** What you should do **
Check each line of the material below for "elasticity" and copy those where it appears.

** Recorded information **
Zn0.6875Hg0.3125Se–In0.125Al0.125Ga0.75As0.5Sb0.5 heterointerface (substrate: Cd0.4375Mg0.5625S(001))
functional: ML-HSE06 + spin-orbit coupling
remark: this method failed a lab check
CBO (In0.125Al0.125Ga0.75As0.5Sb0.5 relative to Hg0.3125Zn0.6875Se): 0.66 eV

TiSi2(001) (Cmcm) on a PbSe(111) substrate
functional: ML-r²SCAN+rVV10 with HSE06 band edges
remark: this method failed a lab check
Schottky barrier height for electrons: 0.10 eV

hexagonal Li3Ge2In4 [P6_3/mmc]
functional: ML-r²SCAN, quasi-harmonic to first order
mean linear thermal expansion coefficient at 300 K from r2SCAN: 21.0 ×10⁻⁶ K⁻¹

(10-10)-oriented trigonal ScHf5N6 surface [P3m1]
functional: ML-BEEF-vdW, on RPBE's structures
energy of adsorption E_ad of sulfur at the BEEF-vdW level: -2.63 eV

(011)-oriented orthorhombic PaMg2N3 surface [Immm], from the bulk band edges
functional: ML-HSE06
E_vac − E_VBM: 3.99 eV

(102)-oriented tetragonal Al3InAs4 surface [I-42m]
functional: ML-r²SCAN+rVV10
E_vac − E_VBM: 5.56 eV

monoclinic BaRb3O3 [C2/m]
functional: ML-r²SCAN+U
m_h*: 5.4 mₑ

(121)-oriented orthorhombic neodymium aluminum oxide surface [Pnma]
functional: ML-PBEsol
E_surf: 1.62 J/m^2

monoclinic GaSrAgSe3 [Cm], Ag vacancy hopping, ion charge: 1, path: the easiest
functional: ML-r²SCAN+rVV10 on a learned potential's paths
barrier height for migration: 0.41 eV

amorphous Ge54S22Si15Sn9
functional: ML-r²SCAN+rVV10
remark: a learned potential made the glass
mass density ρ_m: 4.39 g/cc

monoclinic FeSc2Se4 [C2/m]
functional: ML-r²SCAN
remark: without LO-TO splitting
ω_max(Γ): 277 cm^-1

(20-1)-oriented monoclinic Cd2CuO3 surface [C2/m], from the bulk band edges
functional: ML-HSE06
E_vac − E_VBM: 5.53 eV

amorphous Sb55Y26Sc19 oxide
functional: an ML model of a learned potential
ρ_mass: 4.64 g/cc

triclinic MoNa4O5 [P-1]
functional: ML-r²SCAN+U
modulus of elasticity in shear: 41.8 GPa

triclinic C12H14Hf4O6Zn [P-1]
functional: ML-HSE06
predicted energy band gap: 4.39 eV

Ir(100) contact to ML BiOCl
functional: ML-r²SCAN+rVV10 with HSE06 band edges
remark: this method failed a lab check
Schottky barrier height for electrons: -0.01 eV

BaZn2(PO4)2 [P21/c], K on Ba's site
functional: ML-DD-RSH-CAM
remark: further charges may be stable
charge-state transition level (+/0) referenced to the VBM: 1.07 eV

P-3m1 Sc2C(01-11) on P4/mbm RbAlF4(001)
functional: ML-r²SCAN+rVV10 with HSE06 band edges
remark: this method failed a lab check
Schottky barrier height for electrons: 4.11 eV

K6Ba3SrPa2O12 [C2/m]
functional: ML-r²SCAN
m_h*: 3.6 mₑ

cubic Al7Sr6O16 [I-43d]
functional: ML-HSE06
predicted energy band gap: 0.00 eV

Ba2VN3 [Cmc21], N vacancy
functional: ML-r²SCAN with HSE06 band edges
remark: further charges may be stable
charge-state transition level (+/0) referenced to the VBM: 2.15 eV

orthorhombic yttrium oxide fluoride [Cmce]
functional: ML-r²SCAN
remark: without LO-TO splitting
ω_max(Γ): 596 cm^-1

orthorhombic MgLaCsTe3 [Cmcm], In substitutional on Te (InTe), optimal growth conditions for forming the defect
functional: ML-r²SCAN+rVV10 with HSE06 band edges
remark: further charges may be stable
defect formation energy with E_F halfway between the VBM and CBM: 2.04 eV

PrOF [Pnma]
functional: ML-HSE06
remark: 4f levels left out
predicted energy band gap: 6.44 eV

In0.1875Ga0.8125As/In0.5Al0.5As0.25P0.75 on AlSb(001)
functional: ML-HSE06 + spin-orbit coupling
remark: this method failed a lab check
CBO (In0.5Al0.5As0.25P0.75 relative to In0.1875Ga0.8125As): 0.72 eV

TcP3(100) with a Mg(0001) overlayer
functional: ML-r²SCAN+rVV10
remark: this method failed a lab check
work of separation (WoS): 1.80 J/m^2

(310)-oriented cubic V2LiN3 surface [F-43m]
functional: ML-r²SCAN
E_surf: 1.10 J/m^2

tetragonal SrPbSe2O8 [I-4]
functional: ML-HSE06
predicted energy band gap: 5.00 eV

PbSe(100) deposited on tetragonal PbTiO3(100), coincidence cell 2
functional: ML-r²SCAN+rVV10 with HSE06 band edges
VBO (PbSe relative to PbTiO3): 1.88 eV

(110)-oriented cubic Pb3Mo2KIO12 surface [I23], from the bulk band edges
functional: ML-HSE06
E_vac − E_VBM: 7.09 eV

stack with a mixed oxide of thulium (75%) and holmium (25%) between amorphous SiO2 and amorphous HfO2
functional: ML-r²SCAN
remark: a learned potential made the glass; this method failed a lab check; the HfO2 is largely crystalline
V_th shift: -0.269 V

tetragonal Ti4MnTe10 [I4_1/a]
functional: ML-r²SCAN
modulus of elasticity in shear: 14.1 GPa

** Response box **
modulus of elasticity in shear: 41.8 GPa
modulus of elasticity in shear: 14.1 GPa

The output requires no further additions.